* [Task directions]
In the records, find each line where "lattice" occurs, and copy it.

* [Data for processing]
Simulation summary

Q: What does PBEsol+DMFT give for MnGaGe in P4/nmm (-2.4% uniaxial strain along [100], other dimensions held)?
A: The largest lasting moment of a d shell in the paramagnet is 2.310 μB and the largest instantaneous moment of a d shell is 2.830 μB.

Q: What does PBEsol+DMFT give for Cu3GaS4 in I-42m?
A: The largest lasting moment of a d shell in the paramagnet is 0.034 μB, the largest instantaneous moment of a d shell is 0.484 μB and the mass enhancement of the quasiparticles is 1.031.

Q: What does PBEsol+DMFT give for Mo6AlGe in Pm-3?
A: The largest lasting moment of a d shell in the paramagnet is 0.025 μB, the largest instantaneous moment of a d shell is 1.752 μB and the mass enhancement of the quasiparticles is 1.102.

Task: estimate the PBEsol+DMFT result for VMo2N3 in R32.
Answer: largest lasting moment of a d shell in the paramagnet 0.183 μB, largest instantaneous moment of a d shell 1.709 μB and mass enhancement of the quasiparticles 1.181

Q: What does PBEsol+DMFT give for Ba2NiTeO6 in Fm-3m (remark: not the ground state)?
A: The largest lasting moment of a d shell in the paramagnet is 1.868 μB and the largest instantaneous moment of a d shell is 1.905 μB.

Task: estimate the PBEsol+DMFT result for Ni2In3 in P-3m1.
Answer: largest lasting moment of a d shell in the paramagnet 0.037 μB, largest instantaneous moment of a d shell 0.952 μB and mass enhancement of the quasiparticles 1.216

Q: What does PBEsol+DMFT give for Mg2NbO3 in Immm (lattice fixed to that of Mg2VO3)?
A: The largest lasting moment of a d shell in the paramagnet is 0.903 μB, the largest instantaneous moment of a d shell is 1.791 μB and the mass enhancement of the quasiparticles is 2.322.

Q: What does PBEsol+DMFT give for LaRh2B2N in I4/mmm?
A: The largest lasting moment of a d shell in the paramagnet is 0.000 μB, the largest instantaneous moment of a d shell is 1.226 μB and the mass enhancement of the quasiparticles is 1.030.

Task: estimate the PBEsol+DMFT result for L12 VPt3.
Answer: largest lasting moment of a d shell in the paramagnet 1.352 μB, largest instantaneous moment of a d shell 2.217 μB and mass enhancement of the quasiparticles 2.082

Task: estimate the PBEsol+DMFT result for A15 Ti3Pt.
Answer: largest lasting moment of a d shell in the paramagnet 0.204 μB, largest instantaneous moment of a d shell 1.643 μB and mass enhancement of the quasiparticles 1.209

Q: What does PBEsol+DMFT give for Sc2TaNbGe2 in P-4m2?
A: The largest lasting moment of a d shell in the paramagnet is 0.112 μB, the largest instantaneous moment of a d shell is 1.705 μB and the mass enhancement of the quasiparticles is 1.019.

Q: What does PBEsol+DMFT give for Ti2WAl3 in P2/m?
A: The largest lasting moment of a d shell in the paramagnet is 0.158 μB, the largest instantaneous moment of a d shell is 1.624 μB and the mass enhancement of the quasiparticles is 1.131.

Q: What does PBEsol+DMFT give for Al2Co3RhNi2 in Fmmm?
A: The largest lasting moment of a d shell in the paramagnet is 0.927 μB, the largest instantaneous moment of a d shell is 1.615 μB and the mass enhancement of the quasiparticles is 2.228.

Task: estimate the PBEsol+DMFT result for Ti3Te in P6_3/mmc.
Answer: largest lasting moment of a d shell in the paramagnet 0.322 μB, largest instantaneous moment of a d shell 1.689 μB and mass enhancement of the quasiparticles 1.333

Q: What does PBEsol+DMFT give for rutile VO2 in P42/mnm?
A: The largest lasting moment of a d shell in the paramagnet is 0.647 μB, the largest instantaneous moment of a d shell is 1.572 μB and the mass enhancement of the quasiparticles is 2.012.

Task: estimate the PBEsol+DMFT result for HfMoB2 in Amm2.
Answer: largest lasting moment of a d shell in the paramagnet 0.044 μB, largest instantaneous moment of a d shell 1.708 μB and mass enhancement of the quasiparticles 1.055

Q: What does PBEsol+DMFT give for MnAg2AuS4 in I-42m?
A: The largest lasting moment of a d shell in the paramagnet is 2.822 μB and the largest instantaneous moment of a d shell is 3.225 μB.

Task: estimate the PBEsol+DMFT result for LaNiGa5 in P4/mmm.
Answer: largest lasting moment of a d shell in the paramagnet 0.038 μB, largest instantaneous moment of a d shell 0.999 μB and mass enhancement of the quasiparticles 1.050

Task: estimate the PBEsol+DMFT result for MgTiAu2Si2 in P-6m2 (lattice fixed to that of MgScAu2Si2).
Answer: largest lasting moment of a d shell in the paramagnet 0.270 μB, largest instantaneous moment of a d shell 1.649 μB and mass enhancement of the quasiparticles 1.231

Task: estimate the PBEsol+DMFT result for MgVSi in P4/nmm (at 4 GPa).
Answer: largest lasting moment of a d shell in the paramagnet 0.252 μB, largest instantaneous moment of a d shell 1.886 μB and mass enhancement of the quasiparticles 1.300

Task: estimate the PBEsol+DMFT result for Hf3NbC2N2 in P-6m2.
Answer: largest lasting moment of a d shell in the paramagnet 0.032 μB, largest instantaneous moment of a d shell 1.588 μB and mass enhancement of the quasiparticles 1.023

Q: What does PBEsol+DMFT give for AgMnInSe3 in P1?
A: The largest lasting moment of a d shell in the paramagnet is 4.753 μB and the largest instantaneous moment of a d shell is 4.780 μB.

Q: What does PBEsol+DMFT give for HfCoZn in Cmcm (ε_[100] = -0.75%, uniaxial)?
A: The largest lasting moment of a d shell in the paramagnet is 0.091 μB, the largest instantaneous moment of a d shell is 1.394 μB and the mass enhancement of the quasiparticles is 1.161.

Q: What does PBEsol+DMFT give for CoRh2Pt in I-4m2?
A: The largest lasting moment of a d shell in the paramagnet is 1.348 μB, the largest instantaneous moment of a d shell is 1.843 μB and the mass enhancement of the quasiparticles is 2.337.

* [Task answer]
Q: What does PBEsol+DMFT give for Mg2NbO3 in Immm (lattice fixed to that of Mg2VO3)?
Task: estimate the PBEsol+DMFT result for MgTiAu2Si2 in P-6m2 (lattice fixed to that of MgScAu2Si2).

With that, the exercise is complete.